(Problem requirements) Reproduce the entries below in full and without error.
"""
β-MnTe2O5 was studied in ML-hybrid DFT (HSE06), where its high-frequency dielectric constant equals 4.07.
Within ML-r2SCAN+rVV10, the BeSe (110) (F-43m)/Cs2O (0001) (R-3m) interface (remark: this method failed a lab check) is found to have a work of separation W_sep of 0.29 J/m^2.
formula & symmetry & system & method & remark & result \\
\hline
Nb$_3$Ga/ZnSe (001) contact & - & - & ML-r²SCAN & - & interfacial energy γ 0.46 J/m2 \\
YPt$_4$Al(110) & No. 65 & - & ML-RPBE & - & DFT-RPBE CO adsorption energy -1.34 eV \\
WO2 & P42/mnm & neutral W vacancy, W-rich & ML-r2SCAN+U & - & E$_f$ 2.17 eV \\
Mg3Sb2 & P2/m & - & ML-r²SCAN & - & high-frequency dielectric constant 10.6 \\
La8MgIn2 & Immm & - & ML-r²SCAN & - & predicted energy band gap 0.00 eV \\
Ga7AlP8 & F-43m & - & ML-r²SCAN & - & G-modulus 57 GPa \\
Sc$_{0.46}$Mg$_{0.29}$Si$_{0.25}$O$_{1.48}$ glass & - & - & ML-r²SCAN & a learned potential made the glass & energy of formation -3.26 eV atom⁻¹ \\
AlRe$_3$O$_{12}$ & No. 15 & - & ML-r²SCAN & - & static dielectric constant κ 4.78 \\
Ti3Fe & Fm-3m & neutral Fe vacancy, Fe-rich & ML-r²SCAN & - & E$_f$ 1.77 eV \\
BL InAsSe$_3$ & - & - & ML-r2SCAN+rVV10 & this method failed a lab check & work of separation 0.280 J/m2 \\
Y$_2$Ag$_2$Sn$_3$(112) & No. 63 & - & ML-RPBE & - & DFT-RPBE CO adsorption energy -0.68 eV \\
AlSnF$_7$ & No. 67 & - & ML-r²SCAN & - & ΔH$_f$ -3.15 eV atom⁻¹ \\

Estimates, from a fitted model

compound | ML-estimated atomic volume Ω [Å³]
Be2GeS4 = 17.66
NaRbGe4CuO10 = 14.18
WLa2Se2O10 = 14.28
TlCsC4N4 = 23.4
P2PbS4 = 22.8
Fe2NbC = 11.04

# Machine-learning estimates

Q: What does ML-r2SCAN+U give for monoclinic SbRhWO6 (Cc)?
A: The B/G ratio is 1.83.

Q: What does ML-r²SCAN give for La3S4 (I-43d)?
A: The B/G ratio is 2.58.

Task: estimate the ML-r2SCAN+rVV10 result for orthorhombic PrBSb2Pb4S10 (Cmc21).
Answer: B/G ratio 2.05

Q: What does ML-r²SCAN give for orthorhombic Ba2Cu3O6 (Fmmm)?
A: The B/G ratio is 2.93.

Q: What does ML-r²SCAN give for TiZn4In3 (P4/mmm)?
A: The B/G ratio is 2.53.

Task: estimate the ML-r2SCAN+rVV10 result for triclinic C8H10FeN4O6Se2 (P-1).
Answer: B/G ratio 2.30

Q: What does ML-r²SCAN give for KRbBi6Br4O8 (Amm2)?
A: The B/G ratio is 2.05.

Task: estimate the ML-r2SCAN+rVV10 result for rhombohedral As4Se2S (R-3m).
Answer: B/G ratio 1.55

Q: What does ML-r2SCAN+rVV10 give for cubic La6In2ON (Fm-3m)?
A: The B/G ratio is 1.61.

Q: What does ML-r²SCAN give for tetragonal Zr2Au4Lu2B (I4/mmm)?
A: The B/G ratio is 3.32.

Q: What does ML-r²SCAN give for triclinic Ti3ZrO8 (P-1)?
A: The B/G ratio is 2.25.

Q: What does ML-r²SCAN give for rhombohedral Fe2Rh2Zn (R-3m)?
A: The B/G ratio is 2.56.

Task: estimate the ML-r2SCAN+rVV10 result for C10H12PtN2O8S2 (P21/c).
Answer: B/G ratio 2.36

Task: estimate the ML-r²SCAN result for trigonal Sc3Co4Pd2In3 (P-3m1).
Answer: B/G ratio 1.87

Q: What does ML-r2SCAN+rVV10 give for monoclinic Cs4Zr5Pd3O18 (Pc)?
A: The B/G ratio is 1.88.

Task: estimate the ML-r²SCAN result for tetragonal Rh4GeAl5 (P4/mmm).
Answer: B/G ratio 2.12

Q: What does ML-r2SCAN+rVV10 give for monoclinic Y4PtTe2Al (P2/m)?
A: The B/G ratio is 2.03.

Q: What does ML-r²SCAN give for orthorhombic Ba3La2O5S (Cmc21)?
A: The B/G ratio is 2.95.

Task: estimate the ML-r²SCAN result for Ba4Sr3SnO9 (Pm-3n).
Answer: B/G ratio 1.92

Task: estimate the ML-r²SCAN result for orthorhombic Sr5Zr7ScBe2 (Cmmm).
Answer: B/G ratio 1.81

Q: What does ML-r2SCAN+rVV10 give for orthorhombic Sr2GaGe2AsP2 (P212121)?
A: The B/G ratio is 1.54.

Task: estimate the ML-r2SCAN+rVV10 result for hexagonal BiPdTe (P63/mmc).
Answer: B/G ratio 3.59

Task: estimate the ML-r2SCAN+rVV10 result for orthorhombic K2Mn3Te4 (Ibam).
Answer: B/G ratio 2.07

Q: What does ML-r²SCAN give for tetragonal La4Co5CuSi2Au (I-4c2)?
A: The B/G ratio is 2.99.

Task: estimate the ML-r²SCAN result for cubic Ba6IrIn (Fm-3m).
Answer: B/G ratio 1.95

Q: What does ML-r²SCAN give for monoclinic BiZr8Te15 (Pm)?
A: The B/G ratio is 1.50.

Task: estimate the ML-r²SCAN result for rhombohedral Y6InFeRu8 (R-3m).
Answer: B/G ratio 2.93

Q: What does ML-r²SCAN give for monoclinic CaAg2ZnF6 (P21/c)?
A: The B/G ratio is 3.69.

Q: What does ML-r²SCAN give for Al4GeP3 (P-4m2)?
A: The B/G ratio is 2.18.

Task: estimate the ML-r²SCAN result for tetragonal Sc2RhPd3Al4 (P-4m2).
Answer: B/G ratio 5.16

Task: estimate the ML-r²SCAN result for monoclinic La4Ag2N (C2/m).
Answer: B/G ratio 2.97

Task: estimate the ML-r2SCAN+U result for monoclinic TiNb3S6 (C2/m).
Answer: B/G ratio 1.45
"""
(Response to this task)
β-MnTe2O5 was studied in ML-hybrid DFT (HSE06), where its high-frequency dielectric constant equals 4.07.
Within ML-r2SCAN+rVV10, the BeSe (110) (F-43m)/Cs2O (0001) (R-3m) interface (remark: this method failed a lab check) is found to have a work of separation W_sep of 0.29 J/m^2.
formula & symmetry & system & method & remark & result \\
\hline
Nb$_3$Ga/ZnSe (001) contact & - & - & ML-r²SCAN & - & interfacial energy γ 0.46 J/m2 \\
YPt$_4$Al(110) & No. 65 & - & ML-RPBE & - & DFT-RPBE CO adsorption energy -1.34 eV \\
WO2 & P42/mnm & neutral W vacancy, W-rich & ML-r2SCAN+U & - & E$_f$ 2.17 eV \\
Mg3Sb2 & P2/m & - & ML-r²SCAN & - & high-frequency dielectric constant 10.6 \\
La8MgIn2 & Immm & - & ML-r²SCAN & - & predicted energy band gap 0.00 eV \\
Ga7AlP8 & F-43m & - & ML-r²SCAN & - & G-modulus 57 GPa \\
Sc$_{0.46}$Mg$_{0.29}$Si$_{0.25}$O$_{1.48}$ glass & - & - & ML-r²SCAN & a learned potential made the glass & energy of formation -3.26 eV atom⁻¹ \\
AlRe$_3$O$_{12}$ & No. 15 & - & ML-r²SCAN & - & static dielectric constant κ 4.78 \\
Ti3Fe & Fm-3m & neutral Fe vacancy, Fe-rich & ML-r²SCAN & - & E$_f$ 1.77 eV \\
BL InAsSe$_3$ & - & - & ML-r2SCAN+rVV10 & this method failed a lab check & work of separation 0.280 J/m2 \\
Y$_2$Ag$_2$Sn$_3$(112) & No. 63 & - & ML-RPBE & - & DFT-RPBE CO adsorption energy -0.68 eV \\
AlSnF$_7$ & No. 67 & - & ML-r²SCAN & - & ΔH$_f$ -3.15 eV atom⁻¹ \\

Estimates, from a fitted model

compound | ML-estimated atomic volume Ω [Å³]
Be2GeS4 = 17.66
NaRbGe4CuO10 = 14.18
WLa2Se2O10 = 14.28
TlCsC4N4 = 23.4
P2PbS4 = 22.8
Fe2NbC = 11.04

# Machine-learning estimates

Q: What does ML-r2SCAN+U give for monoclinic SbRhWO6 (Cc)?
A: The B/G ratio is 1.83.

Q: What does ML-r²SCAN give for La3S4 (I-43d)?
A: The B/G ratio is 2.58.

Task: estimate the ML-r2SCAN+rVV10 result for orthorhombic PrBSb2Pb4S10 (Cmc21).
Answer: B/G ratio 2.05

Q: What does ML-r²SCAN give for orthorhombic Ba2Cu3O6 (Fmmm)?
A: The B/G ratio is 2.93.

Q: What does ML-r²SCAN give for TiZn4In3 (P4/mmm)?
A: The B/G ratio is 2.53.

Task: estimate the ML-r2SCAN+rVV10 result for triclinic C8H10FeN4O6Se2 (P-1).
Answer: B/G ratio 2.30

Q: What does ML-r²SCAN give for KRbBi6Br4O8 (Amm2)?
A: The B/G ratio is 2.05.

Task: estimate the ML-r2SCAN+rVV10 result for rhombohedral As4Se2S (R-3m).
Answer: B/G ratio 1.55

Q: What does ML-r2SCAN+rVV10 give for cubic La6In2ON (Fm-3m)?
A: The B/G ratio is 1.61.

Q: What does ML-r²SCAN give for tetragonal Zr2Au4Lu2B (I4/mmm)?
A: The B/G ratio is 3.32.

Q: What does ML-r²SCAN give for triclinic Ti3ZrO8 (P-1)?
A: The B/G ratio is 2.25.

Q: What does ML-r²SCAN give for rhombohedral Fe2Rh2Zn (R-3m)?
A: The B/G ratio is 2.56.

Task: estimate the ML-r2SCAN+rVV10 result for C10H12PtN2O8S2 (P21/c).
Answer: B/G ratio 2.36

Task: estimate the ML-r²SCAN result for trigonal Sc3Co4Pd2In3 (P-3m1).
Answer: B/G ratio 1.87

Q: What does ML-r2SCAN+rVV10 give for monoclinic Cs4Zr5Pd3O18 (Pc)?
A: The B/G ratio is 1.88.

Task: estimate the ML-r²SCAN result for tetragonal Rh4GeAl5 (P4/mmm).
Answer: B/G ratio 2.12

Q: What does ML-r2SCAN+rVV10 give for monoclinic Y4PtTe2Al (P2/m)?
A: The B/G ratio is 2.03.

Q: What does ML-r²SCAN give for orthorhombic Ba3La2O5S (Cmc21)?
A: The B/G ratio is 2.95.

Task: estimate the ML-r²SCAN result for Ba4Sr3SnO9 (Pm-3n).
Answer: B/G ratio 1.92

Task: estimate the ML-r²SCAN result for orthorhombic Sr5Zr7ScBe2 (Cmmm).
Answer: B/G ratio 1.81

Q: What does ML-r2SCAN+rVV10 give for orthorhombic Sr2GaGe2AsP2 (P212121)?
A: The B/G ratio is 1.54.

Task: estimate the ML-r2SCAN+rVV10 result for hexagonal BiPdTe (P63/mmc).
Answer: B/G ratio 3.59

Task: estimate the ML-r2SCAN+rVV10 result for orthorhombic K2Mn3Te4 (Ibam).
Answer: B/G ratio 2.07

Q: What does ML-r²SCAN give for tetragonal La4Co5CuSi2Au (I-4c2)?
A: The B/G ratio is 2.99.

Task: estimate the ML-r²SCAN result for cubic Ba6IrIn (Fm-3m).
Answer: B/G ratio 1.95

Q: What does ML-r²SCAN give for monoclinic BiZr8Te15 (Pm)?
A: The B/G ratio is 1.50.

Task: estimate the ML-r²SCAN result for rhombohedral Y6InFeRu8 (R-3m).
Answer: B/G ratio 2.93

Q: What does ML-r²SCAN give for monoclinic CaAg2ZnF6 (P21/c)?
A: The B/G ratio is 3.69.

Q: What does ML-r²SCAN give for Al4GeP3 (P-4m2)?
A: The B/G ratio is 2.18.

Task: estimate the ML-r²SCAN result for tetragonal Sc2RhPd3Al4 (P-4m2).
Answer: B/G ratio 5.16

Task: estimate the ML-r²SCAN result for monoclinic La4Ag2N (C2/m).
Answer: B/G ratio 2.97

Task: estimate the ML-r2SCAN+U result for monoclinic TiNb3S6 (C2/m).
Answer: B/G ratio 1.45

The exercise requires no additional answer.